### What this task involves
Give back every line of the data, word for word.

### Material shown
Simulation summary

amorphous InGaZnO4 (cooled at 270 K/ps), In atom (bonded to 6 O; 3.58 Å from the defect) at interstitial H (charge +1; as a hydroxyl; nearest metals Zn at 2.4 Å, In at 2.6 Å, Ga at 2.6 Å, In at 2.8 Å and In at 2.9 Å) / LAK on r2SCAN geometries (remark: such values missed their lab check, which had only other elements; a learned potential made the glass) / ¹¹⁵In nuclear quadrupole coupling constant (C_Q) -91 MHz
non-crystalline In–Ga–Zn oxide with [In]:[Ga]:[Zn] = 2:2:1, In atom (bonded to 5 O; 3.27 Å from the defect) at interstitial H (charge +1; as a hydroxyl; nearest metals In at 2.4 Å, In at 2.6 Å, Ga at 2.7 Å, In at 3.1 Å and In at 3.3 Å) / HSE06 on r2SCAN geometries (remark: such values missed their lab check, which had only other elements; a learned potential made the glass; includes a lasting rearrangement of the glass; the sign means little, as η is near 1) / ¹¹⁵In nuclear quadrupole coupling constant (C_Q) 194 MHz
amorphous In2O3 (a-In2O3), In atom (bonded to 6 O; 3.61 Å from the defect) at interstitial H (charge -1; as H on metal; nearest metals In at 1.8 Å, In at 2.2 Å, In at 2.8 Å, In at 3.4 Å and In at 3.5 Å) / LAK on r2SCAN geometries (remark: such values missed their lab check, which had only other elements; a learned potential made the glass; usually not the lowest form at this charge; the sign means little, as η is near 1) / ¹¹⁵In nuclear quadrupole coupling constant (C_Q) -179 MHz
non-crystalline In–Ga–Zn oxide with [In]:[Ga]:[Zn] = 3:1:2, In atom (bonded to 5 O and 1 H; to 6 O without the defect; 2.32 Å from the defect) at an O vacancy holding two H (charge +2; as one H on metal and a hydroxyl; the missing O was bonded to 4 In; nearest metals In at 2.0 Å, In at 2.2 Å, In at 2.3 Å, In at 2.5 Å and Ga at 3.5 Å) / LAK on r2SCAN geometries (remark: such values missed their lab check, which had only other elements; a learned potential made the glass; includes a lasting rearrangement of the glass) / ¹¹⁵In nuclear quadrupole coupling constant (C_Q) -123 MHz
non-crystalline In–Ga–Zn oxide with [In]:[Ga]:[Zn] = 4:2:3, In atom (bonded to 6 O; 2.91 Å from the defect) at interstitial H (charge +1; as a hydroxyl; nearest metals Zn at 2.3 Å, Zn at 2.4 Å, Zn at 2.8 Å, In at 2.9 Å and Zn at 2.9 Å) / LAK on r2SCAN geometries (remark: such values missed their lab check, which had only other elements; a learned potential made the glass) / ¹¹⁵In nuclear quadrupole coupling constant (C_Q) -260 MHz
non-crystalline In-Ga oxide of metal composition In:Ga = 3:1, In atom (bonded to 6 O; 3.85 Å from the defect) at an O vacancy (charge +2; the missing O was bonded to 4 In and 1 Ga; nearest metals Ga at 2.2 Å, In at 2.2 Å, In at 2.4 Å, In at 2.5 Å and In at 2.6 Å) / LAK on r2SCAN geometries (remark: such values missed their lab check, which had only other elements; a learned potential made the glass; includes a lasting rearrangement of the glass) / ¹¹⁵In nuclear quadrupole coupling constant (C_Q) -279 MHz
amorphous In-Ga-Zn oxide (In:Ga:Zn = 10:1:1), In atom (bonded to 6 O at 2.11 to 2.32 Å), defect-free, quenched sample 1 / HSE06 on r2SCAN geometries (remark: such values missed their lab check, which had only other elements; a learned potential made the glass) / ¹¹⁵In nuclear quadrupole coupling constant (C_Q) 188 MHz
amorphous In-Ga-Zn oxide (In:Ga:Zn = 4:1:1), In atom (bonded to 5 O and 1 H; to 6 O without the defect; 1.96 Å from the defect) at an O vacancy holding one H (charge +1; as H on metal; the missing O was bonded to 3 In and 1 Ga; nearest metals In at 2.2 Å, In at 2.3 Å, Zn at 2.8 Å, In at 2.8 Å and Ga at 3.3 Å) / LAK on r2SCAN geometries (remark: such values missed their lab check, which had only other elements; a learned potential made the glass) / ¹¹⁵In nuclear quadrupole coupling constant (C_Q) 108 MHz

### Exercise response
Simulation summary

amorphous InGaZnO4 (cooled at 270 K/ps), In atom (bonded to 6 O; 3.58 Å from the defect) at interstitial H (charge +1; as a hydroxyl; nearest metals Zn at 2.4 Å, In at 2.6 Å, Ga at 2.6 Å, In at 2.8 Å and In at 2.9 Å) / LAK on r2SCAN geometries (remark: such values missed their lab check, which had only other elements; a learned potential made the glass) / ¹¹⁵In nuclear quadrupole coupling constant (C_Q) -91 MHz
non-crystalline In–Ga–Zn oxide with [In]:[Ga]:[Zn] = 2:2:1, In atom (bonded to 5 O; 3.27 Å from the defect) at interstitial H (charge +1; as a hydroxyl; nearest metals In at 2.4 Å, In at 2.6 Å, Ga at 2.7 Å, In at 3.1 Å and In at 3.3 Å) / HSE06 on r2SCAN geometries (remark: such values missed their lab check, which had only other elements; a learned potential made the glass; includes a lasting rearrangement of the glass; the sign means little, as η is near 1) / ¹¹⁵In nuclear quadrupole coupling constant (C_Q) 194 MHz
amorphous In2O3 (a-In2O3), In atom (bonded to 6 O; 3.61 Å from the defect) at interstitial H (charge -1; as H on metal; nearest metals In at 1.8 Å, In at 2.2 Å, In at 2.8 Å, In at 3.4 Å and In at 3.5 Å) / LAK on r2SCAN geometries (remark: such values missed their lab check, which had only other elements; a learned potential made the glass; usually not the lowest form at this charge; the sign means little, as η is near 1) / ¹¹⁵In nuclear quadrupole coupling constant (C_Q) -179 MHz
non-crystalline In–Ga–Zn oxide with [In]:[Ga]:[Zn] = 3:1:2, In atom (bonded to 5 O and 1 H; to 6 O without the defect; 2.32 Å from the defect) at an O vacancy holding two H (charge +2; as one H on metal and a hydroxyl; the missing O was bonded to 4 In; nearest metals In at 2.0 Å, In at 2.2 Å, In at 2.3 Å, In at 2.5 Å and Ga at 3.5 Å) / LAK on r2SCAN geometries (remark: such values missed their lab check, which had only other elements; a learned potential made the glass; includes a lasting rearrangement of the glass) / ¹¹⁵In nuclear quadrupole coupling constant (C_Q) -123 MHz
non-crystalline In–Ga–Zn oxide with [In]:[Ga]:[Zn] = 4:2:3, In atom (bonded to 6 O; 2.91 Å from the defect) at interstitial H (charge +1; as a hydroxyl; nearest metals Zn at 2.3 Å, Zn at 2.4 Å, Zn at 2.8 Å, In at 2.9 Å and Zn at 2.9 Å) / LAK on r2SCAN geometries (remark: such values missed their lab check, which had only other elements; a learned potential made the glass) / ¹¹⁵In nuclear quadrupole coupling constant (C_Q) -260 MHz
non-crystalline In-Ga oxide of metal composition In:Ga = 3:1, In atom (bonded to 6 O; 3.85 Å from the defect) at an O vacancy (charge +2; the missing O was bonded to 4 In and 1 Ga; nearest metals Ga at 2.2 Å, In at 2.2 Å, In at 2.4 Å, In at 2.5 Å and In at 2.6 Å) / LAK on r2SCAN geometries (remark: such values missed their lab check, which had only other elements; a learned potential made the glass; includes a lasting rearrangement of the glass) / ¹¹⁵In nuclear quadrupole coupling constant (C_Q) -279 MHz
amorphous In-Ga-Zn oxide (In:Ga:Zn = 10:1:1), In atom (bonded to 6 O at 2.11 to 2.32 Å), defect-free, quenched sample 1 / HSE06 on r2SCAN geometries (remark: such values missed their lab check, which had only other elements; a learned potential made the glass) / ¹¹⁵In nuclear quadrupole coupling constant (C_Q) 188 MHz
amorphous In-Ga-Zn oxide (In:Ga:Zn = 4:1:1), In atom (bonded to 5 O and 1 H; to 6 O without the defect; 1.96 Å from the defect) at an O vacancy holding one H (charge +1; as H on metal; the missing O was bonded to 3 In and 1 Ga; nearest metals In at 2.2 Å, In at 2.3 Å, Zn at 2.8 Å, In at 2.8 Å and Ga at 3.3 Å) / LAK on r2SCAN geometries (remark: such values missed their lab check, which had only other elements; a learned potential made the glass) / ¹¹⁵In nuclear quadrupole coupling constant (C_Q) 108 MHz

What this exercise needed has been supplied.